WHAT YOU ARE ASKED TO DO: Locate the word "RPBE" in the entries below, then gather every line that holds it.

>>>>

First-principles data

crystal	case	theory	remark	result
rearranged form of amorphous InGaZnO4 with OH, after replacing 6.9 OH per nm² by F	removal of one surface atom as InF3(g), 1.16 nm² cell	HSE06//r2SCAN+rVV10	not checked against measurements; an upper bound; one patch of a glass that a learned potential made	energy cost of removal at the easiest site found, with any ligands abstracted from the surface 4.21 eV
manganese impurity at the CSL Σ5 (210)[001] symmetric tilt boundary in fcc rhodium	on a Rh site at a distance of 1.8 Å from the grain boundary plane, 1 solute atom per 0.81 nm² of boundary	DFT (r2SCAN)	this method missed its lab check	energy change on moving the solute from a substitutional site in bulk Rh to the segregation site -0.08 eV
Si	complex formed by a Ge substitutional and H in an interstitial position, charge 0, spin 1/2, about C3v symmetry, nucleus: Si with 4 Si at 2.33 to 2.36 Å, 3.52 Å from the atom with the most spin, mean of 3 alike	hybrid DFT (HSE06)	this charge is never the stable one; probably depends on the cell's size; rough, as it's sensitive to the k-mesh; the isotropic part lacks core polarization	isotropic part of the ²⁹Si hyperfine tensor -9.65 MHz; anisotropic ²⁹Si hyperfine constant b (A∥ = a + 2b) 0.61 MHz
amorphous oxide of In and Ga in the atomic ratio 3:1	O atom (bonded to 2 In and 1 Ga; to 3 In and 1 Ga without the defect; 3.71 Å from the defect) at interstitial H (charge +1; as a hydroxyl; nearest metals In at 2.4 Å, Ga at 2.6 Å, In at 2.7 Å, In at 2.9 Å and Ga at 3.2 Å)	HSE06 on r2SCAN geometries	such values missed their lab check; a learned potential made the glass	NQCC C_Q for ¹⁷O 3.49 MHz
EtCOOH adsorbed on dried amorphous SiO2, with strained, exposed Si and 1.4 free OH per nm²	molecular adsorption, coverage 0.69 nm⁻²	RPBE-D3//r2SCAN+rVV10	the same calculation in r2SCAN+rVV10 missed its lab check; one small patch, and a learned potential made the glass; the surface is metastable, as it has a lower form; at best metastable, as a reacted form is lower in r2SCAN+rVV10	E_slab+ads − E_slab − E_ads,free -1.32 eV
gaseous Mo(dmae)	name: (2-dimethylaminoethoxo)molybdenum	CCSD(T)//ωB97X-D3(BJ)	not checked against measurements; a ground state's spin is unsure	adiabatic electron affinity (rearranged anion) 0.48 eV; vertical photodetachment energy of the anion in its rearranged form 0.95 eV
the aqueous half-reaction [MoO3(OH)]⁻ + H2O + H⁺ + e⁻ ⇌ [MoO(OH)4]⁻	-	ωB97M-V/SMD//B3LYP-D4 with no outer waters	this method missed its lab check; the method's mean absolute error on like measurements is 0.49 V	standard reduction potential vs. SHE -0.05 V
N2H4 on monoclinic HfO2(001) after fluorination to 7.6 bridging F per square nanometre	molecular adsorption, coverage 0.95 nm⁻²	RPBE-D3//r2SCAN+rVV10	not checked against measurements; one of several forms of this termination; the surface is metastable, as it has a lower form	E_slab+ads − E_slab − E_ads,free -1.77 eV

<<<<

SOLUTION TO THE EXERCISE:
EtCOOH adsorbed on dried amorphous SiO2, with strained, exposed Si and 1.4 free OH per nm²	molecular adsorption, coverage 0.69 nm⁻²	RPBE-D3//r2SCAN+rVV10	the same calculation in r2SCAN+rVV10 missed its lab check; one small patch, and a learned potential made the glass; the surface is metastable, as it has a lower form; at best metastable, as a reacted form is lower in r2SCAN+rVV10	E_slab+ads − E_slab − E_ads,free -1.32 eV
N2H4 on monoclinic HfO2(001) after fluorination to 7.6 bridging F per square nanometre	molecular adsorption, coverage 0.95 nm⁻²	RPBE-D3//r2SCAN+rVV10	not checked against measurements; one of several forms of this termination; the surface is metastable, as it has a lower form	E_slab+ads − E_slab − E_ads,free -1.77 eV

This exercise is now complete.